== Problem statement ==
Repeat exactly, please, the opening lines of the data below, through and including the line where "ML-r²SCAN run on cubic" sits.
+++ Exercise input +++
Predictions of a model fitted to DFT (not first-principles results).

ML-r²SCAN run on orthorhombic SrCr2OSe (space group Cmcm) finished: average interband contribution to Im(ε) in the 800–2500 nm range = 8.6
ML-r²SCAN run on cubic Pt-In-Y compound Pt4In3Y (space group Im-3m) finished: average interband contribution to Im(ε) in the 800–2500 nm range = 30.1
ML-r²SCAN+rVV10 run on orthorhombic thallium copper scandium sulfide Tl5Cu4Sc10S20 (space group Cmcm) finished: average interband contribution to Im(ε) in the 800–2500 nm range = 1.3
ML-r²SCAN run on tetragonal gallium bismuth antimonide Ga4BiSb3 (space group I-42m) finished: average interband contribution to Im(ε) in the 800–2500 nm range = 5.2
ML-r²SCAN run on HfMnZn2 (space group P21) finished: average interband contribution to Im(ε) in the 800–2500 nm range = 38.4
ML-r²SCAN run on hexagonal Nb-Ir-Ga compound Nb3Ir2Ga3 (space group P-62m) finished: average interband contribution to Im(ε) in the 800–2500 nm range = 46.7
ML-r²SCAN run on YGa5 (space group I4/mmm) finished: average interband contribution to Im(ε) in the 800–2500 nm range = 57.9
ML-r²SCAN run on tetragonal Sm-Pd-Bi compound SmPd2Bi2 (space group I4/mmm) finished: average interband contribution to Im(ε) in the 800–2500 nm range = 33.5
ML-r²SCAN run on LaFePdGa (space group P-3m1) finished: average interband contribution to Im(ε) in the 800–2500 nm range = 33.2
ML-r²SCAN run on CaNiIr2 (space group P4/mmm) finished: average interband contribution to Im(ε) in the 800–2500 nm range = 56.9
ML-r²SCAN run on hexagonal La-Rh-Pt-Al compound LaRhPtAl (space group P-6m2) finished: average interband contribution to Im(ε) in the 800–2500 nm range = 40.9
ML-r²SCAN run on monoclinic Co-Ag-Zn compound Co3AgZn (space group C2/m) finished: average interband contribution to Im(ε) in the 800–2500 nm range = 41.2
ML-r²SCAN run on orthorhombic La-Au-Al compound LaAuAl (space group Pnma) finished: average interband contribution to Im(ε) in the 800–2500 nm range = 35.0
ML-r²SCAN run on La5Ir2In2 (space group Cmce) finished: average interband contribution to Im(ε) in the 800–2500 nm range = 41.9
ML-r²SCAN run on monoclinic BaLaFe2P2Pd8 (space group Cm) finished: average interband contribution to Im(ε) in the 800–2500 nm range = 32.3
ML-r²SCAN run on monoclinic La-Ni-Cu compound La4NiCu3 (space group Pm) finished: average interband contribution to Im(ε) in the 800–2500 nm range = 47.8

{"compound": "Pd1 Si2 Sr1 Zn1", "space_group": "I-4m2", "method": "ML-DFT-r2SCAN", "plasma frequency [eV]": 5.25}
{"compound": "Ge2 Nb1 Ti2 V1", "space_group": "Immm", "method": "ML-DFT-r2SCAN", "plasma frequency [eV]": 3.38}
{"compound": "Au2 La3 Os2 Th6 Zn3", "space_group": "R3", "method": "ML-DFT-r2SCAN", "plasma frequency [eV]": 2.10}
{"compound": "Al1 Ca4 Eu4 Rh1 Ta1 V1", "space_group": "P4mm", "method": "ML-DFT-r2SCAN", "plasma frequency [eV]": 1.59}
{"compound": "Al1 Cu1 Ti1", "space_group": "Amm2", "method": "ML-DFT-r2SCAN", "plasma frequency [eV]": 2.82}
{"compound": "In1 Ir6 Nb5", "space_group": "Cmmm", "method": "ML-DFT-r2SCAN", "plasma frequency [eV]": 4.93}
{"compound": "Ba2Au3In4Ge", "space_group": "P-4m2", "method": "ML-DFT-r2SCAN", "plasma frequency [eV]": 4.02}
{"compound": "Dy5S4", "space_group": "R-3m", "method": "ML-DFT-r2SCAN", "plasma frequency [eV]": 2.84}
{"compound": "LiCaPtSb", "space_group": "F-43m", "method": "ML-DFT-r2SCAN", "plasma frequency [eV]": 1.14}
{"compound": "Cu3 In2 Sr1", "space_group": "I-4m2", "method": "ML-DFT-r2SCAN", "plasma frequency [eV]": 4.89}
{"compound": "Al5 Cu4 Ga3 Ru2", "space_group": "Pnma", "method": "ML-DFT-r2SCAN", "plasma frequency [eV]": 3.23}
{"compound": "Mg1 Rh12 Y10 Zn1", "space_group": "I4/mmm", "method": "ML-r²SCAN, from the Fermi surface", "mean plasma frequency [eV]": 3.94}
{"compound": "As12 Eu9 Fe1 Pd10 Zn3", "space_group": "P1", "method": "ML-DFT-r2SCAN", "plasma frequency [eV]": 1.69}
{"compound": "As6 Hf1 Ni1 Ru10 Sr3", "space_group": "Pmm2", "method": "ML-DFT-r2SCAN", "plasma frequency [eV]": 2.62}
{"compound": "Ba4CaMg3", "space_group": "Pmmm", "method": "ML-DFT-r2SCAN", "plasma frequency [eV]": 2.65}
{"compound": "B3 Nb1 Tc1", "space_group": "Cmcm", "method": "ML-DFT-r2SCAN", "plasma frequency [eV]": 4.57}
{"compound": "Al2 Ga5", "space_group": "C2/m", "method": "ML-DFT-r2SCAN", "plasma frequency [eV]": 9.19}
{"compound": "Co1 Pt2 Zn8", "space_group": "Immm", "method": "ML-DFT-r2SCAN", "plasma frequency [eV]": 4.14}
{"compound": "TbRu4P12", "space_group": "Im-3", "method": "ML-DFT-r2SCAN", "plasma frequency [eV]": 1.73}
{"compound": "Ca3 Lu1 P1", "space_group": "Pm-3m", "method": "ML-DFT-r2SCAN", "plasma frequency [eV]": 2.48}
{"compound": "Mg3CuAg4", "space_group": "P-421m", "method": "ML-DFT-r2SCAN", "plasma frequency [eV]": 7.64}
{"compound": "Ca9 Hg2 Pb9 Sr3 Y6", "space_group": "P6_3/mcm", "method": "ML-DFT-r2SCAN", "plasma frequency [eV]": 1.11}
{"compound": "Al1 Au4 Mg2 Sc1", "space_group": "R-3m", "method": "ML-DFT-r2SCAN", "plasma frequency [eV]": 6.15}
{"compound": "In1 Ir1 Rh1 Sn3", "space_group": "Fmm2", "method": "ML-DFT-r2SCAN", "plasma frequency [eV]": 3.83}
{"compound": "PdPt2Sb2", "space_group": "R-3m", "method": "ML-DFT-r2SCAN", "plasma frequency [eV]": 6.38}
{"compound": "Al7 Ni2 Sr8 Y1 Zr1", "space_group": "P2_1/m", "method": "ML-DFT-r2SCAN", "plasma frequency [eV]": 1.67}
{"compound": "Sc4Ru2Zn", "space_group": "R-3m", "method": "ML-DFT-r2SCAN", "plasma frequency [eV]": 3.50}
{"compound": "Au3 Mn1 Pd4", "space_group": "I4/mmm", "method": "ML-DFT-r2SCAN", "plasma frequency [eV]": 5.21}
{"compound": "Ca1 Ga7 Ni5", "space_group": "Imm2", "method": "ML-DFT-r2SCAN", "plasma frequency [eV]": 3.45}
{"compound": "Ca5 Zn3", "space_group": "I4/mcm", "method": "ML-DFT-r2SCAN", "plasma frequency [eV]": 3.04}
{"compound": "Co2 Ga1 Mg1", "space_group": "Fm-3m", "method": "ML-DFT-r2SCAN", "plasma frequency [eV]": 3.96}
{"compound": "Co18 Cu1 Hf4 Rh3", "space_group": "Cm", "method": "ML-DFT-r2SCAN", "plasma energy in r2SCAN [eV]": 2.82}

Output of a DFT surrogate for known or invented materials:

According to ML-DFT (r2SCAN), Mg3Pd12Bi (space group P4/mmm) has an rms band velocity at the Fermi level of 3.2 ×10⁵ m/s.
+++
== Answer for this exercise ==
Predictions of a model fitted to DFT (not first-principles results).

ML-r²SCAN run on orthorhombic SrCr2OSe (space group Cmcm) finished: average interband contribution to Im(ε) in the 800–2500 nm range = 8.6
ML-r²SCAN run on cubic Pt-In-Y compound Pt4In3Y (space group Im-3m) finished: average interband contribution to Im(ε) in the 800–2500 nm range = 30.1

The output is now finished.